**YOUR INSTRUCTIONS**
Would you transcribe all of the entries that follow, word for word?

**DATA EXTRACT**
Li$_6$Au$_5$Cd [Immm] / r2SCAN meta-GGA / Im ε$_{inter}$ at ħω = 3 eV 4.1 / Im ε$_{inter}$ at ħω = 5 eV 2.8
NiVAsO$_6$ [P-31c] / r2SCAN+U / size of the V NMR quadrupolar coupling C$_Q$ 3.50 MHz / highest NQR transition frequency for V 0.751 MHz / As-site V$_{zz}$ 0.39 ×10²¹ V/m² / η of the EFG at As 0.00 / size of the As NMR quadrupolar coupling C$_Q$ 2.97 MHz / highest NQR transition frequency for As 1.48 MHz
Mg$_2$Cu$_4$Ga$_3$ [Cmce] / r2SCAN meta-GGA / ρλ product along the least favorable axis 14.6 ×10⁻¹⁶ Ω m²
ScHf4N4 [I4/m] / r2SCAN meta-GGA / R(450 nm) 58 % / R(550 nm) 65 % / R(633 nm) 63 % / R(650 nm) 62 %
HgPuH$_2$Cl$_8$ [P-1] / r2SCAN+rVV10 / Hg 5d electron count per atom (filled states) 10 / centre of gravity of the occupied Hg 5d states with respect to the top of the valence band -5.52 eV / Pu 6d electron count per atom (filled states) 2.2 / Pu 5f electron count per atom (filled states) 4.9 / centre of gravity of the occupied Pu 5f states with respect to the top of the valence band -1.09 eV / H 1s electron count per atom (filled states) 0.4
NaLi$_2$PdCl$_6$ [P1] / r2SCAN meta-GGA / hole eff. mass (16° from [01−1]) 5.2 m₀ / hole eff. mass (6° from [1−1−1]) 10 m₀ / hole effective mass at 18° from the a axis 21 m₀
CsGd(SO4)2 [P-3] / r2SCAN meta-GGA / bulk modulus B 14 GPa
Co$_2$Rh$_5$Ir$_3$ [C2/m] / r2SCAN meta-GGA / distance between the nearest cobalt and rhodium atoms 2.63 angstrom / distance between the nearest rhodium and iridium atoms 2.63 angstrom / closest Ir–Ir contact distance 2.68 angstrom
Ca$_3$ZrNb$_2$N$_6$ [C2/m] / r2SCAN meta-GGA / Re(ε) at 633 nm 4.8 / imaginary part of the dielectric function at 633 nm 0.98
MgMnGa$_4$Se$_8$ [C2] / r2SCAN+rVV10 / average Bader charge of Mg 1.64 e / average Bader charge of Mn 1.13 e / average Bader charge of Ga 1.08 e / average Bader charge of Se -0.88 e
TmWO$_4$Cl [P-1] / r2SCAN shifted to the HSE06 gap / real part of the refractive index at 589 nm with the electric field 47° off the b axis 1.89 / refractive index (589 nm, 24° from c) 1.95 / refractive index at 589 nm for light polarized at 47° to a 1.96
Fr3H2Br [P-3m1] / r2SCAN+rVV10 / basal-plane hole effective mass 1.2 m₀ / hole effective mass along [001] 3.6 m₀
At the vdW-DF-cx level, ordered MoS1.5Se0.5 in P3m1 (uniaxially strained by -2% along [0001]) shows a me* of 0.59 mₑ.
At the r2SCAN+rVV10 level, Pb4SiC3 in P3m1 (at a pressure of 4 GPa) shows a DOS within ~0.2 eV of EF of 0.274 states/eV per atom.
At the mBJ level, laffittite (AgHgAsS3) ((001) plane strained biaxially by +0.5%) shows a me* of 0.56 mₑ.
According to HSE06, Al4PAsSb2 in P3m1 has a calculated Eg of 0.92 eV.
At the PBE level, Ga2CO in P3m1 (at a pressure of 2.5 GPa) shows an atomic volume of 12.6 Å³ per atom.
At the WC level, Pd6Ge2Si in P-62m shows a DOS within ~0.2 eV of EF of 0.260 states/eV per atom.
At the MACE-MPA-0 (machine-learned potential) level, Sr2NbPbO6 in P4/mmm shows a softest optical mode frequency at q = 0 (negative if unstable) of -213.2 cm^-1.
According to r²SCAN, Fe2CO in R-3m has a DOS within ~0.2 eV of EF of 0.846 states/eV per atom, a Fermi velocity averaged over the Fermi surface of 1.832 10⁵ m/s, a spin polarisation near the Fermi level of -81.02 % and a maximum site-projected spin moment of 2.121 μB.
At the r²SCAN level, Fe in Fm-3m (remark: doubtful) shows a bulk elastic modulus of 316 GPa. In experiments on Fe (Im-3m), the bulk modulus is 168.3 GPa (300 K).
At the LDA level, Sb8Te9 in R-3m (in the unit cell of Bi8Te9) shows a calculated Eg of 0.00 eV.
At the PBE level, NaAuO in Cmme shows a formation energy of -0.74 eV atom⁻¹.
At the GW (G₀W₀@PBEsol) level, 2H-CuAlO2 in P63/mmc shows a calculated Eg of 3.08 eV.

**RESULT OF THE EXERCISE**
Li$_6$Au$_5$Cd [Immm] / r2SCAN meta-GGA / Im ε$_{inter}$ at ħω = 3 eV 4.1 / Im ε$_{inter}$ at ħω = 5 eV 2.8
NiVAsO$_6$ [P-31c] / r2SCAN+U / size of the V NMR quadrupolar coupling C$_Q$ 3.50 MHz / highest NQR transition frequency for V 0.751 MHz / As-site V$_{zz}$ 0.39 ×10²¹ V/m² / η of the EFG at As 0.00 / size of the As NMR quadrupolar coupling C$_Q$ 2.97 MHz / highest NQR transition frequency for As 1.48 MHz
Mg$_2$Cu$_4$Ga$_3$ [Cmce] / r2SCAN meta-GGA / ρλ product along the least favorable axis 14.6 ×10⁻¹⁶ Ω m²
ScHf4N4 [I4/m] / r2SCAN meta-GGA / R(450 nm) 58 % / R(550 nm) 65 % / R(633 nm) 63 % / R(650 nm) 62 %
HgPuH$_2$Cl$_8$ [P-1] / r2SCAN+rVV10 / Hg 5d electron count per atom (filled states) 10 / centre of gravity of the occupied Hg 5d states with respect to the top of the valence band -5.52 eV / Pu 6d electron count per atom (filled states) 2.2 / Pu 5f electron count per atom (filled states) 4.9 / centre of gravity of the occupied Pu 5f states with respect to the top of the valence band -1.09 eV / H 1s electron count per atom (filled states) 0.4
NaLi$_2$PdCl$_6$ [P1] / r2SCAN meta-GGA / hole eff. mass (16° from [01−1]) 5.2 m₀ / hole eff. mass (6° from [1−1−1]) 10 m₀ / hole effective mass at 18° from the a axis 21 m₀
CsGd(SO4)2 [P-3] / r2SCAN meta-GGA / bulk modulus B 14 GPa
Co$_2$Rh$_5$Ir$_3$ [C2/m] / r2SCAN meta-GGA / distance between the nearest cobalt and rhodium atoms 2.63 angstrom / distance between the nearest rhodium and iridium atoms 2.63 angstrom / closest Ir–Ir contact distance 2.68 angstrom
Ca$_3$ZrNb$_2$N$_6$ [C2/m] / r2SCAN meta-GGA / Re(ε) at 633 nm 4.8 / imaginary part of the dielectric function at 633 nm 0.98
MgMnGa$_4$Se$_8$ [C2] / r2SCAN+rVV10 / average Bader charge of Mg 1.64 e / average Bader charge of Mn 1.13 e / average Bader charge of Ga 1.08 e / average Bader charge of Se -0.88 e
TmWO$_4$Cl [P-1] / r2SCAN shifted to the HSE06 gap / real part of the refractive index at 589 nm with the electric field 47° off the b axis 1.89 / refractive index (589 nm, 24° from c) 1.95 / refractive index at 589 nm for light polarized at 47° to a 1.96
Fr3H2Br [P-3m1] / r2SCAN+rVV10 / basal-plane hole effective mass 1.2 m₀ / hole effective mass along [001] 3.6 m₀
At the vdW-DF-cx level, ordered MoS1.5Se0.5 in P3m1 (uniaxially strained by -2% along [0001]) shows a me* of 0.59 mₑ.
At the r2SCAN+rVV10 level, Pb4SiC3 in P3m1 (at a pressure of 4 GPa) shows a DOS within ~0.2 eV of EF of 0.274 states/eV per atom.
At the mBJ level, laffittite (AgHgAsS3) ((001) plane strained biaxially by +0.5%) shows a me* of 0.56 mₑ.
According to HSE06, Al4PAsSb2 in P3m1 has a calculated Eg of 0.92 eV.
At the PBE level, Ga2CO in P3m1 (at a pressure of 2.5 GPa) shows an atomic volume of 12.6 Å³ per atom.
At the WC level, Pd6Ge2Si in P-62m shows a DOS within ~0.2 eV of EF of 0.260 states/eV per atom.
At the MACE-MPA-0 (machine-learned potential) level, Sr2NbPbO6 in P4/mmm shows a softest optical mode frequency at q = 0 (negative if unstable) of -213.2 cm^-1.
According to r²SCAN, Fe2CO in R-3m has a DOS within ~0.2 eV of EF of 0.846 states/eV per atom, a Fermi velocity averaged over the Fermi surface of 1.832 10⁵ m/s, a spin polarisation near the Fermi level of -81.02 % and a maximum site-projected spin moment of 2.121 μB.
At the r²SCAN level, Fe in Fm-3m (remark: doubtful) shows a bulk elastic modulus of 316 GPa. In experiments on Fe (Im-3m), the bulk modulus is 168.3 GPa (300 K).
At the LDA level, Sb8Te9 in R-3m (in the unit cell of Bi8Te9) shows a calculated Eg of 0.00 eV.
At the PBE level, NaAuO in Cmme shows a formation energy of -0.74 eV atom⁻¹.
At the GW (G₀W₀@PBEsol) level, 2H-CuAlO2 in P63/mmc shows a calculated Eg of 3.08 eV.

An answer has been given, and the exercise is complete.